## EXERCISE REQUIREMENTS
Return only this: the line with "O 5.873 6.248 14.084" and all the lines that follow it below, through the final one, exactly as they are.

[DATA LISTING — start]

Relaxed structures from a DFT study of CH3C(CH)CHC(C)CH2 adsorbed on Ru(10-15)

They can include metastable forms and reference structures, such as a clean host or a free molecule. Learned potentials proposed many of the starting structures, and made any amorphous part.

A slab (C7H7Ru80), relaxed in rev-vdW-DF2 with the first 40 atoms held:
94
Lattice="12.5651 0 0 -1.1695 10.7792 0 0 0 25" pbc="T T F"
Ru 6.883 0.747 6
Ru 6.591 3.442 6
Ru 6.299 6.136 6
Ru 6.006 8.831 6
Ru 0.308 0.034 6.134
Ru 0.016 2.728 6.134
Ru -0.276 5.423 6.134
Ru -0.569 8.118 6.134
Ru 4.544 1.856 6.803
Ru 4.252 4.551 6.803
Ru 3.96 7.246 6.803
Ru 3.667 9.941 6.803
Ru 10.535 1.143 6.937
Ru 10.242 3.838 6.937
Ru 9.95 6.533 6.937
Ru 9.657 9.227 6.937
Ru 2.498 0.271 7.607
Ru 2.205 2.966 7.607
Ru 1.913 5.661 7.607
Ru 1.621 8.355 7.607
Ru 8.196 2.252 7.741
Ru 7.903 4.947 7.741
Ru 7.611 7.642 7.741
Ru 7.318 10.337 7.741
Ru 0.159 1.381 8.411
Ru -0.134 4.075 8.411
Ru -0.426 6.77 8.411
Ru -0.718 9.465 8.411
Ru 6.149 0.667 8.544
Ru 5.857 3.362 8.544
Ru 5.564 6.057 8.544
Ru 5.272 8.752 8.544
Ru 10.385 2.49 9.214
Ru 10.092 5.185 9.214
Ru 9.8 7.88 9.214
Ru 9.508 10.574 9.214
Ru 3.81 1.777 9.348
Ru 3.518 4.471 9.348
Ru 3.225 7.166 9.348
Ru 2.933 9.861 9.348
Ru 8.349 0.9 10.017
Ru 8.057 3.599 10.008
Ru 7.758 6.292 10.016
Ru 7.442 8.992 9.985
Ru 1.768 0.184 10.131
Ru 1.476 2.888 10.117
Ru 1.187 5.582 10.116
Ru 0.892 8.278 10.134
Ru 5.995 2.023 10.796
Ru 5.708 4.703 10.796
Ru 5.427 7.411 10.803
Ru 5.131 10.094 10.802
Ru 11.97 1.301 10.933
Ru 11.669 3.996 10.942
Ru 11.378 6.695 10.936
Ru 11.119 9.38 10.935
Ru 3.933 0.433 11.643
Ru 3.636 3.124 11.636
Ru 3.346 5.812 11.643
Ru 3.05 8.508 11.639
Ru 9.626 2.402 11.739
Ru 9.335 5.103 11.729
Ru 9.068 7.74 11.713
Ru 8.776 10.536 11.767
Ru 1.604 1.581 12.324
Ru 1.263 4.235 12.329
Ru 1.012 6.896 12.323
Ru 0.757 9.63 12.359
Ru 7.524 0.853 12.478
Ru 7.265 3.516 12.473
Ru 6.947 6.174 12.478
Ru 6.651 8.894 12.595
Ru 12.225 0.018 13.138
Ru 11.889 2.674 13.088
Ru 11.6 5.36 13.098
Ru 5.311 1.942 13.233
Ru 5.02 4.629 13.233
Ru 4.725 7.325 13.233
Ru 11.316 8.005 13.213
C 8.574 9.073 13.198
Ru 4.439 10.026 13.233
C 9.484 8.975 14.333
C -0.344 9.409 14.447
H 9.279 6.845 14.667
H 0.742 9.428 14.699
C 9.919 7.709 14.868
C 10.006 10.224 14.935
H 10.466 0.17 15.342
C 11.405 10.277 15.255
H 10.408 7.719 15.846
H 1.6 0.743 16.018
C 0.576 0.44 16.278
H -0.044 1.345 16.37
H -0.568 10.73 17.266

A slab (C7H7Ru80), relaxed in rev-vdW-DF2 with the first 40 atoms held:
94
Lattice="12.5651 0 0 -1.1695 10.7792 0 0 0 25" pbc="T T F"
Ru 6.883 0.747 6
Ru 6.591 3.442 6
Ru 6.299 6.136 6
Ru 6.006 8.831 6
Ru 0.308 0.034 6.134
Ru 0.016 2.728 6.134
Ru -0.276 5.423 6.134
Ru -0.569 8.118 6.134
Ru 4.544 1.856 6.803
Ru 4.252 4.551 6.803
Ru 3.96 7.246 6.803
Ru 3.667 9.941 6.803
Ru 10.535 1.143 6.937
Ru 10.242 3.838 6.937
Ru 9.95 6.533 6.937
Ru 9.657 9.227 6.937
Ru 2.498 0.271 7.607
Ru 2.205 2.966 7.607
Ru 1.913 5.661 7.607
Ru 1.621 8.355 7.607
Ru 8.196 2.252 7.741
Ru 7.903 4.947 7.741
Ru 7.611 7.642 7.741
Ru 7.318 10.337 7.741
Ru 0.159 1.381 8.411
Ru -0.134 4.075 8.411
Ru -0.426 6.77 8.411
Ru -0.718 9.465 8.411
Ru 6.149 0.667 8.544
Ru 5.857 3.362 8.544
Ru 5.564 6.057 8.544
Ru 5.272 8.752 8.544
Ru 10.385 2.49 9.214
Ru 10.092 5.185 9.214
Ru 9.8 7.88 9.214
Ru 9.508 10.574 9.214
Ru 3.81 1.777 9.348
Ru 3.518 4.471 9.348
Ru 3.225 7.166 9.348
Ru 2.933 9.861 9.348
Ru 8.346 0.906 10.021
Ru 8.055 3.599 10.009
Ru 7.758 6.294 10.014
Ru 7.449 8.987 9.998
Ru 1.763 0.188 10.12
Ru 1.471 2.888 10.12
Ru 1.185 5.577 10.12
Ru 0.89 8.278 10.121
Ru 5.995 2.021 10.797
Ru 5.706 4.702 10.799
Ru 5.424 7.41 10.802
Ru 5.132 10.093 10.802
Ru 11.662 4.011 10.903
Ru 11.127 9.383 10.942
Ru 11.98 1.303 10.951
Ru 11.378 6.703 10.957
Ru 3.934 0.428 11.641
Ru 3.636 3.128 11.638
Ru 3.343 5.806 11.643
Ru 3.049 8.505 11.639
Ru 9.641 2.412 11.736
Ru 9.34 5.1 11.729
Ru 9.069 7.747 11.741
Ru 8.766 10.533 11.731
Ru 1.637 1.549 12.319
Ru 1.261 4.217 12.325
Ru 0.98 6.918 12.343
Ru 0.746 9.594 12.336
Ru 7.523 0.85 12.48
Ru 7.263 3.514 12.474
Ru 6.943 6.175 12.48
Ru 6.644 8.902 12.599
Ru 11.586 5.311 13.096
Ru 11.355 8.025 13.142
Ru 5.308 1.945 13.233
Ru 11.897 2.632 13.162
Ru 5.02 4.628 13.236
Ru 4.722 7.321 13.232
C 8.554 9.081 13.195
Ru 4.434 10.029 13.235
Ru 11.06 10.764 13.153
C 9.457 9.211 14.35
H 10.042 0.505 14.56
C -0.017 1.555 14.794
H 9.459 7.114 14.817
C 9.697 10.59 14.757
C 10.084 8.013 14.873
H 0.929 1.921 15.227
C 12.086 0.345 15.368
H 10.654 8.104 15.802
H -0.307 9.559 16.062
C -0.863 10.425 16.452
H 1.042 0.337 16.885
H 11.037 10.071 17.253

Relaxed surfaces of Ca3P2O8 (R-3m)

Miller indices refer to the conventional cell with roughly a = 5.2 Å, c = 18.7 Å. A slab's termination, or an adsorbate's site, needn't be the most stable one. Unless it was free, the lattice is the bulk crystal's, which may come from another functional.

A (0001) slab (6 Ca, 16 O and 4 P atoms), relaxed in r2SCAN:
26
Lattice="5.2447 0 0 -2.6224 4.5421 0 0 0 26.0829" pbc="T T F"
Ca 0.023 0.009 7.673
O 3.971 1.985 7.824
O 1.524 2.485 8.007
O 2.337 0.103 8.152
P 2.654 1.565 8.516
O 0.04 0.304 9.787
Ca -0.079 2.895 9.843
O 2.815 1.763 10.033
P 0.006 0.09 11.299
O 1.434 3.752 11.697
O -1.273 4.019 11.746
O -0.138 1.504 11.919
Ca 2.614 1.523 12.298
Ca -0.019 3.031 13.767
O 2.734 3.051 14.146
O 3.868 0.535 14.319
O 1.161 0.803 14.369
P 2.589 4.464 14.767
O -0.219 2.791 16.033
Ca 2.675 1.66 16.223
O 2.555 4.251 16.278
P -0.059 2.99 17.549
O 0.259 4.451 17.914
O 1.071 2.07 18.058
O -1.375 2.57 18.242
Ca 5.195 0.003 18.393

A (11-26) slab (18 Ca, 48 O and 12 P atoms), relaxed in r2SCAN with the first 38 atoms held:
78
Lattice="8.6761 0 0 -3.1705 8.5129 0 0 0 29.3617" pbc="T T F"
O 5.861 2.183 11.796
O -1.578 5.036 11.833
O -0.054 0.756 11.91
Ca 1.877 2.315 12.115
O 0.719 6.668 12.481
P 4.571 8.165 12.538
P 1.599 5.442 12.816
O 5.451 6.939 12.873
Ca 7.464 2.78 13.24
O 0.719 4.338 13.444
O 2.243 0.059 13.521
O 3.48 2.912 13.559
Ca 4.67 0.124 13.679
O 7.098 0.189 13.836
O 2.69 5.849 13.799
O 5.451 4.423 13.914
Ca -1.294 5.981 14.118
O 0.719 1.821 14.485
P 4.571 3.318 14.542
P 1.599 0.595 14.82
O 5.451 2.092 14.877
Ca 4.293 6.446 15.243
O -2.452 8.004 15.448
O -0.928 3.725 15.525
O 0.309 6.578 15.562
Ca 1.5 3.79 15.683
O 2.69 1.002 15.803
O 3.927 3.855 15.84
O 2.281 8.089 15.917
Ca 7.382 1.134 16.122
O 6.224 5.487 16.489
P 1.401 6.984 16.546
P -1.572 4.261 16.824
O 2.281 5.759 16.881
Ca 4.293 1.599 17.247
O 6.224 3.157 17.452
O 4.578 7.391 17.529
O 0.309 1.731 17.566
O 5.352 6.006 7.597
O 3.699 7.788 8.539
Ca 4.974 3.935 8.551
P 4.89 6.838 8.777
O 5.317 1.407 9.44
O 6.88 3.919 9.52
O -2.706 7.682 9.504
O 4.302 5.746 9.772
Ca 7.524 1.153 9.887
O -0.029 5.679 9.985
Ca 2.14 6.735 10.062
O 3.856 3.078 10.521
P -0.809 4.479 10.549
P 4.717 1.826 10.786
O 0.014 3.237 10.976
Ca -1.2 7.41 11.229
O 3.763 0.733 11.346
O 2.271 4.924 11.547
O 3.458 7.849 11.543
Ca 4.585 4.87 11.854
Ca -1.586 7.556 17.508
O -0.459 4.578 17.819
O 0.728 7.502 17.814
O 2.406 3.181 18.016
Ca 4.199 5.016 18.133
O 6.156 0.677 18.385
P 1.453 2.088 18.576
O 2.314 0.836 18.841
P 3.809 7.948 18.812
Ca 0.859 5.691 19.3
O 3.028 6.747 19.377
Ca 7.322 2.76 19.475
O -1.303 6.681 19.589
O 4.796 8.507 19.842
O 0.853 2.507 19.922
O 5.705 4.744 19.858
P -1.89 5.589 20.585
O -0.7 4.639 20.823
Ca -1.974 8.491 20.811
O -2.353 6.42 21.764

A (11-20) slab (12 Ca, 32 O and 8 P atoms), relaxed in r2SCAN:
52
Lattice="6.9113 0 0 2.9313 8.1659 0 0 0 25.4085" pbc="T T F"
O 5.095 0.016 7.526
O 4.747 8.149 7.526
O 6.187 2.085 8.537
O 3.656 6.081 8.537
P 5.062 1.028 8.635
P 4.781 7.138 8.635
Ca 1.497 1.854 8.748
Ca 8.346 6.312 8.748
O 3.782 1.893 8.822
O 6.061 6.273 8.822
Ca 4.921 4.083 9.159
O 5.167 0.194 9.982
O 4.675 7.971 9.982
O 2.868 3.882 10.211
O 6.975 4.284 10.211
Ca 3.459 1.657 11.335
O 0.952 2.165 11.324
O 8.891 6 11.324
Ca 6.384 6.509 11.335
O 5.415 2.761 11.443
P 6.845 3.327 11.401
P 2.998 4.839 11.401
O 4.427 5.405 11.443
Ca 0 0 11.642
O 2.123 0.05 12.699
O 2.799 4.033 12.71
O 7.044 4.132 12.71
O 7.72 8.116 12.699
Ca 4.921 4.083 13.766
P 4.988 0.756 14.008
O 6.417 1.322 13.965
O 3.425 6.844 13.965
P 4.855 7.41 14.008
O 3.969 1.918 14.084
Ca 1.463 2.426 14.074
Ca 8.38 5.74 14.074
O 5.873 6.248 14.084
O 2.054 0.201 15.198
O 7.789 7.965 15.198
O 6.665 3.889 15.426
O 3.177 4.277 15.426
Ca 0 0 16.249
O 1.14 2.19 16.586
O 8.703 5.976 16.586
Ca 3.424 2.229 16.66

[DATA LISTING — finish]

## TASK RESPONSE
O 5.873 6.248 14.084
O 2.054 0.201 15.198
O 7.789 7.965 15.198
O 6.665 3.889 15.426
O 3.177 4.277 15.426
Ca 0 0 16.249
O 1.14 2.19 16.586
O 8.703 5.976 16.586
Ca 3.424 2.229 16.66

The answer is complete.